» **PROBLEM TO WORK ON**: Among the entries below, find the lines that hold the word "gallium" and report them.

» **RECORDS TO USE**:

::::::::::

hexagonal intermetallic HfCu2Al (P6_3/mmc, #194), silicon incorporated on the aluminum sublattice (SiAl), on 1 of 8 sublattice sites / vdW-DF3-opt1 / DOS within ~0.4 eV of E_F 0.356 states/eV per atom
trigonal MgZn2SeTe2 (P3m1, #156), neutral interstitial hydrogen atom (H_{i}), 24-atom simulation cell / PBEsol (remark: doubtful) / net μ_spin per cell 0.201 μ_B / largest on-site spin moment 0.028 μ_B
trigonal GaAlSeS (P-3m1, #164), neutral gallium-on-aluminum antisite (GaAl), pure-element reservoirs, 32-atom supercell / LDA / formation energy 0.31 eV
monoclinic scandium gallium aluminum nitride (ScGa3Al3N7) (Cm, #8), phosphorus incorporated on the nitrogen sublattice (PN) (site 3 of 7), on 1 of 21 sublattice sites / r2SCAN (remark: doubtful: the cell isn't fully relaxed) / substitution energy E_sub 3.12 eV
BeCuGaSe3 (Cm), (010) surface, 7.7 Å film / r2SCAN / VBM depth below vacuum 5.41 eV
tetragonal potassium silver carbide (KAgC2) (P4/mmm, #123), (110) surface plane, thickness t = 9.0 Å / HSE06 / calculated band gap 3.50 eV
triclinic Pt5Se7STe2 (P-1, #2), two widely spaced dopants / HSE06+D3(BJ) (remark: doubtful: it includes the strain energy of another functional's geometry) / defect pairing energy (negative when pairing is favourable) -0.011 eV
monoclinic titanium manganese selenide (TiMnSe4) (C2/m, #12) / HSE06 / largest on-site spin moment 3.719 μ_B
AgAlO2 (I-42d), (110) surface, 10.5 Å film / HISS (remark: doubtful: it includes the strain energy of another functional's geometry) / E_surf 1.47 J/m²
orthorhombic Pd7SiAl8 (Cmmm, #65), intermediate defect pair / PBEsol / DOS within ~0.4 eV of E_F 0.273 states/eV per atom
rhombohedral gallium lead bromide (Ga2PbBr6) (R3, #146) / MACE-MPA-0+D3(BJ) (machine-learned potential) / formation energy -1.08 eV per atom
tetragonal zirconium niobium vanadium germanide (ZrNbV2Ge2) (P4mm, #99), hafnium incorporated on the niobium sublattice (Hf_{Nb}), on 1 of 4 sublattice sites / SCAN / DOS within ~0.4 eV of E_F 0.458 states/eV per atom
Sc3Pd2NiSn3 (P31m) / r2SCAN / DOS within ~0.4 eV of E_F 0.348 states/eV per atom
Sc4Co2Cu (R-3m) / PBEsol / formation energy -0.25 eV per atom
hexagonal silver selenide (Ag5Se) (P-62m, #189), (10-10) surface plane, thickness t = 4.4 Å / HSE06 / calculated band gap 0.00 eV
tetragonal intermetallic CoPt2Pd (P4/mmm, #123), manganese incorporated on the palladium sublattice (MnPd), on 1 of 8 sublattice sites / r2SCAN / DOS within ~0.4 eV of E_F 0.874 states/eV per atom / spin polarization near E_F -39.20 % / net μ_spin per cell 28.49 μ_B / largest on-site spin moment 4.201 μ_B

::::::::::

» **EXERCISE RESULT**:
trigonal GaAlSeS (P-3m1, #164), neutral gallium-on-aluminum antisite (GaAl), pure-element reservoirs, 32-atom supercell / LDA / formation energy 0.31 eV
monoclinic scandium gallium aluminum nitride (ScGa3Al3N7) (Cm, #8), phosphorus incorporated on the nitrogen sublattice (PN) (site 3 of 7), on 1 of 21 sublattice sites / r2SCAN (remark: doubtful: the cell isn't fully relaxed) / substitution energy E_sub 3.12 eV
rhombohedral gallium lead bromide (Ga2PbBr6) (R3, #146) / MACE-MPA-0+D3(BJ) (machine-learned potential) / formation energy -1.08 eV per atom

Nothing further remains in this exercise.